Problem statement: With the string "valence" as the filter, copy each matching line from the records.

::::::

Machine-learning estimates for possibly hypothetical materials (not first-principles results):

With ML-HSE06 + spin-orbit coupling, we obtain for the interface of In<sub>0.0625</sub>Al<sub>0.0625</sub>Ga<sub>0.875</sub>As with In<sub>0.25</sub>Ga<sub>0.75</sub>As on GaP<sub>0.0625</sub>Sb<sub>0.9375</sub>(001) (remark: this method failed a lab check) a CBM of In<sub>0.25</sub>Ga<sub>0.75</sub>As relative to In<sub>0.0625</sub>Al<sub>0.0625</sub>Ga<sub>0.875</sub>As of -0.11 eV.
Calculations on the interface of In<sub>0.25</sub>Ga<sub>0.75</sub>As<sub>0.1875</sub>Sb<sub>0.8125</sub> with CdSe on CdS<sub>0.5625</sub>Te<sub>0.4375</sub>(110) with ML-HSE06 + spin-orbit coupling (remark: this method failed a lab check) yield a CBM of CdSe relative to In<sub>0.25</sub>Ga<sub>0.75</sub>As<sub>0.1875</sub>Sb<sub>0.8125</sub> of -0.34 eV.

Crystal, Space group, Method, ΔEf [eV/atom]
Gd₂EuS₄, "I4̄2d, tetragonal", ML-DFT-r2SCAN, -2.4
Zn5Si3Ag10Ge2Te20, P4mm, ML-r2SCAN+rVV10, -0.2
CdCsAsCl₆, "P312, trigonal", ML-r2SCAN+rVV10, -1.4
ordered Nb₂In₀.₅Al₀.₅C, "P6̄m2, hexagonal", ML-DFT-r2SCAN, -0.5
Ca6Mg18Ti3Ag4Mo, Fm-3m, ML-DFT-r2SCAN, 0.0
GaSc, "P4/nmm, tetragonal", ML-optB86b-vdW, -0.6
Ba6Mg6NiSn4Pt, P63/mmc, ML-DFT-r2SCAN, -0.5
Pd₃Mg₂Sr, "P4/mmm, tetragonal", ML-DFT-r2SCAN, -0.6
formula; functional; remark; valence band offset (K0.5Na0.5NbO3 relative to K0.5Ag0.5Ta0.25Nb0.75O3) [eV]
KxNa1−xNbO3 (x = 0.5)/K0.5Ag0.5Ta0.25Nb0.75O3 heterojunction, (001) orientation, at the in-plane lattice constant of KTa0.25Nb0.75O3; an ML model of a dielectric-dependent hybrid + SOC; this method failed a lab check; -0.20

Neural-network predictions for materials that may not exist (not calculations).

When the Ir host with Zn solute at T = 800 K is calculated with ML-r2SCAN meta-GGA, the ΔG_seg (bulk → GB) is -0.3 eV.
We ran ML-r2SCAN+rVV10 on Br3 F3 Gd6 O11 Y4 (space group P1) and found that its heat of formation is -3.6 eV atom⁻¹.
We ran ML-r2SCAN meta-GGA on amorphous yttrium silicon aluminum oxynitride (Si/(Y+Si+Al) = 0.4, Al/(Y+Si+Al) = 0.17, N/(N+O) = 0.37) (remark: a learned potential made the glass) and found that its formation energy per atom is -2.6 eV atom⁻¹.
When amorphous Ga41Si13S46 is calculated with ML-r2SCAN+D3 (remark: a learned potential made the glass), the formation energy per atom is -0.5 eV atom⁻¹.
We ran ML-TASK on Ba2Sn3O8 (space group R-3m) and found that its predicted band-gap energy is 3.8 eV.
When Ag1 Hf2 Re1 (space group P4/mmm) is calculated with ML-r2SCAN meta-GGA (remark: without LO-TO splitting), the highest Γ-point phonon frequency is 214 cm-1.
We ran ML-r2SCAN+rVV10 with HSE06 band edges on a rhombohedral PrAlO3(10-11)/orthorhombic InPO4(001) stack (remark: 4f levels left out) and found that its valence-band offset (PrAlO3 minus InPO4) is -0.2 eV.
We ran ML-r2SCAN meta-GGA on B8 Fe3 Ge4 Ru9 Sc12 (space group P-6m2) and found that its shear modulus of elasticity is 87 GPa.
We ran ML-r2SCAN+D3 on a-Ga0.15Si0.37As0.09S0.39 (remark: a learned potential made the glass) and found that its predicted band gap excluding tail states is 1.8 eV.
When the (100) surface of RuSi2 (space group Cmce) (from the bulk band edges) is calculated with ML-HSE06 hybrid DFT, the ionization potential is 4.5 eV.
We ran ML-HSE06+D3 on In11 P1 Si12 Te36 (space group P321) and found that its predicted band-gap energy is 1.1 eV.
We ran ML-r2SCAN meta-GGA on Al1 As1 O6 Sn1 (space group P312) and found that its static εr is 12.
When Al3 Fe2 Ti3 (space group P-62m) is calculated with ML-r2SCAN meta-GGA, the plasma frequency ωp is 3.2 eV.
We ran ML-r2SCAN meta-GGA on Ag4 Al1 Ga1 Mg2 Pd5 (space group P1) and found that its shear modulus of elasticity is 35 GPa.
When Cu1 F2 (space group Pbcn) is calculated with ML-r2SCAN0 (remark: without LO-TO splitting), the highest Γ-point phonon frequency is 555 cm-1.
When amorphous Sb78S22 is calculated with ML-r2SCAN meta-GGA (remark: a learned potential made the glass), the static dielectric constant ε0 is 40.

Learned estimates of DFT results for known or invented materials (not calculations).

ML-r2SCAN predicts that monoclinic Cd3PtAl3Ge2 [C2/m] has an incompressibility of 78 GPa. ML-r2SCAN+U+rVV10 gives C4H6PbO5 [Pna21] an incompressibility of 25.2 GPa. ML-r2SCAN+rVV10 gives Pd4Se7 [R-3] an incompressibility of 78 GPa. ML-r2SCAN gives ZrNb7C8 [Fm-3m] an incompressibility of 305 GPa. ML-r2SCAN gives orthorhombic Sr3NiRh3 [Pmma] an incompressibility of 63 GPa. ML-r2SCAN gives orthorhombic NiInGe [Pbcm] an incompressibility of 103 GPa. ML-r2SCAN+rVV10 predicts that triclinic C30H24GeN8O10 [P-1] has an incompressibility of 17.5 GPa. ML-r2SCAN gives cubic BaSrZnAs [F-43m] an incompressibility of 34.1 GPa.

::::::

Reply:
formula; functional; remark; valence band offset (K0.5Na0.5NbO3 relative to K0.5Ag0.5Ta0.25Nb0.75O3) [eV]
We ran ML-r2SCAN+rVV10 with HSE06 band edges on a rhombohedral PrAlO3(10-11)/orthorhombic InPO4(001) stack (remark: 4f levels left out) and found that its valence-band offset (PrAlO3 minus InPO4) is -0.2 eV.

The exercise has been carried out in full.